Within the records, which lines hold the string "that"? Report each one by copying it.

Saved entries

-------------------------

Estimates from a network trained on simulations

Calculations on O substituting for P in Mg2Si2AsP3 (C2, #5) (at the defect's most favorable μ limit) with ML-r2SCAN with HSE06 band edges (remark: further charges may be stable) yield a defect formation energy at the valence band maximum (q = +1) of 1.12 eV.
With ML-r2SCAN with HSE06 band edges, we obtain for Ga substituting for Zn in Zn2SiS2 (Imm2, #44) (at the defect's most favorable μ limit) (remark: further charges may be stable) a defect formation energy at the valence band maximum (q = +1) of -0.02 eV.
Calculations on Cl substituting for S in tetragonal copper(I) sulfide (at the defect's most favorable μ limit) with ML-r2SCAN with HSE06 band edges (remark: further charges may be stable) yield a defect formation energy at the valence band maximum (q = +1) of 0.29 eV.
Calculations on La substituting for Hg in MgHgSe2 (P-4m2, #115) (at the defect's most favorable μ limit) with ML-r2SCAN+rVV10 with HSE06 band edges (remark: further charges may be stable) yield a defect formation energy at the valence band maximum (q = +1) of 0.26 eV.
Calculations on interstitial Te in Al4SnSb2Te (P-42m) (in the growth that favours it most) with ML-r2SCAN with HSE06 band edges (remark: further charges may be stable) yield a defect formation energy at the valence band maximum (q = +1) of 2.39 eV.
Calculations on As substituting for Se in Th2Se5 (Pbcn, #60) (at the defect's most favorable μ limit) with ML-r2SCAN with HSE06 band edges (remark: further charges may be stable) yield a defect formation energy at the valence band maximum (q = +1) of 1.61 eV.
With ML-r2SCAN+rVV10 with HSE06 band edges, we obtain for Br on Se's site in V2Se9 (I41/acd) (in the growth that favours it most) (remark: further charges may be stable) a defect formation energy at the valence band maximum (q = +1) of 0.72 eV.
Calculations on Y substituting for Cd in HgCd2S3 (Cc, #9) (at the defect's most favorable μ limit) with ML-r2SCAN+rVV10 with HSE06 band edges (remark: further charges may be stable) yield a defect formation energy at the valence band maximum (q = +1) of -0.14 eV.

-------------------------

■ Result:
Calculations on interstitial Te in Al4SnSb2Te (P-42m) (in the growth that favours it most) with ML-r2SCAN with HSE06 band edges (remark: further charges may be stable) yield a defect formation energy at the valence band maximum (q = +1) of 2.39 eV.
With ML-r2SCAN+rVV10 with HSE06 band edges, we obtain for Br on Se's site in V2Se9 (I41/acd) (in the growth that favours it most) (remark: further charges may be stable) a defect formation energy at the valence band maximum (q = +1) of 0.72 eV.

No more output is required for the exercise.